→ **WHAT THE TASK ASKS**:
Which lines in the records below contain the word "partitioning"? Copy each one.

^^^^

According to scalar-relativistic LDA, a pair of neutral In and Ta atoms in vacuum (head-on impact, CM-frame energies, lowest electronic state obtained) (remark: not checked against measurements) has a minimum interatomic separation R_min in a collision at 300 eV of 0.972 Å, a minimum interatomic separation R_min in a collision at 1000 eV of 0.733 Å and a minimum interatomic separation R_min in a collision at 3000 eV of 0.540 Å.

First-principles data

Formula  Symmetry  Theory  Result
SrMg3Au  P21/m  r²SCAN  energy of formation -0.35 eV per atom
Ba3Au2Ga4  C2/m  r²SCAN  interband ε2 (3 eV) 6.6; interband ε2 (5 eV) 6.5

| formula | symmetry | method | volume [Å^3/atom] |
|---|---|---|---|
| trigonal Nb2Ge | P-3m1 | DFT-LDA | 17.6 |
Calculated properties

[r2SCAN on HSE06 geometries] diamond cubic Si (space group Fd-3m), Au on Si's site next to C on Si's site, charge 0, spin 1/2, about Cs symmetry, nucleus: Si with 3 Si at 2.35 Å and 1 Au at 2.52 Å, with the most spin: atomic spin population (Voronoi partitioning) = 0.267 electrons
[DD-PBE0 on HSE06 geometries] 3C-SiC (space group F-43m), vacancy of Si, 3C polytype, charge +1, spin 1/2, about C2v symmetry, nucleus: Si with 4 C at 1.86 to 1.90 Å, 3.72 Å from the atom with the most spin, mean of 4 alike (remark: a lower, rearranged state exists; the state is in doubt; may be spin-contaminated): atomic spin population (Voronoi partitioning) = -0.004 electrons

1. TaVRu2 [P4/mmm]: HSE density of states within about 0.2 eV of the Fermi level 1.088 states/eV per atom, mean Fermi velocity 4.149 10⁵ m/s
2. Al₂Ir₅La [I4/mmm]: SCAN density of states within about 0.2 eV of the Fermi level 0.490 states/eV per atom
3. Al₂GaCuLa [Imm2]: MS2 density of states within about 0.2 eV of the Fermi level 0.269 states/eV per atom
4. Ag₄HfY [Cmmm]: GGA-PBEsol density of states within about 0.2 eV of the Fermi level 0.358 states/eV per atom, shear modulus (Hill average) 41.14 GPa, Young's modulus (Hill average) 109.9 GPa, Drude plasma energy (mean over directions) 3.118 eV, resistivity times mean free path, ρλ (mean over directions) 26.18 10⁻¹⁶ Ω m², Poisson's ratio (Hill average) 0.336
5. CuAuBa₂ [Amm2]: LAK density of states within about 0.2 eV of the Fermi level 0.736 states/eV per atom, mean Fermi velocity 4.240 10⁵ m/s
6. L12 PdNi₃: LAK density of states within about 0.2 eV of the Fermi level 1.155 states/eV per atom, spin polarisation near the Fermi level -79.44 %, largest spin moment on one atom 0.986 μB
7. CuTiGe [P4/nmm]: BLYP density of states within about 0.2 eV of the Fermi level 0.514 states/eV per atom
8. Al₄AgCa [F4̄3m]: DFT-LDA (remark: doubtful) density of states within about 0.2 eV of the Fermi level 0.675 states/eV per atom
9. CuCaO₂ [P4/mmm], -1.6% biaxial strain in the (110) plane: MS2 density of states within about 0.2 eV of the Fermi level 0.171 states/eV per atom, mean Fermi velocity 6.869 10⁵ m/s, energy relative to the unstrained cell 5.330 meV/atom, mean in-plane stress, positive in tension -4.773 GPa
10. TiSiTa2C4 [P2/m]: GGA-PBEsol density of states within about 0.2 eV of the Fermi level 0.320 states/eV per atom, shear modulus (Hill average) 177.2 GPa, Young's modulus (Hill average) 441.4 GPa, Poisson's ratio (Hill average) 0.245, longitudinal speed of sound in a polycrystal 7.250 km/s, transverse speed of sound in a polycrystal 4.213 km/s
11. AlRhSr₂ [R3m]: rev-vdW-DF2 density of states within about 0.2 eV of the Fermi level 0.697 states/eV per atom, mean Fermi velocity 3.720 10⁵ m/s
12. CuRhMg₄ [I422], +6.75% shear strain between [110] and [001]: HSE density of states within about 0.2 eV of the Fermi level 0.199 states/eV per atom, energy relative to the unstrained cell 9.385 meV/atom, shear stress 2.507 GPa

^^^^

→ **SOLUTION BELOW**:
[r2SCAN on HSE06 geometries] diamond cubic Si (space group Fd-3m), Au on Si's site next to C on Si's site, charge 0, spin 1/2, about Cs symmetry, nucleus: Si with 3 Si at 2.35 Å and 1 Au at 2.52 Å, with the most spin: atomic spin population (Voronoi partitioning) = 0.267 electrons
[DD-PBE0 on HSE06 geometries] 3C-SiC (space group F-43m), vacancy of Si, 3C polytype, charge +1, spin 1/2, about C2v symmetry, nucleus: Si with 4 C at 1.86 to 1.90 Å, 3.72 Å from the atom with the most spin, mean of 4 alike (remark: a lower, rearranged state exists; the state is in doubt; may be spin-contaminated): atomic spin population (Voronoi partitioning) = -0.004 electrons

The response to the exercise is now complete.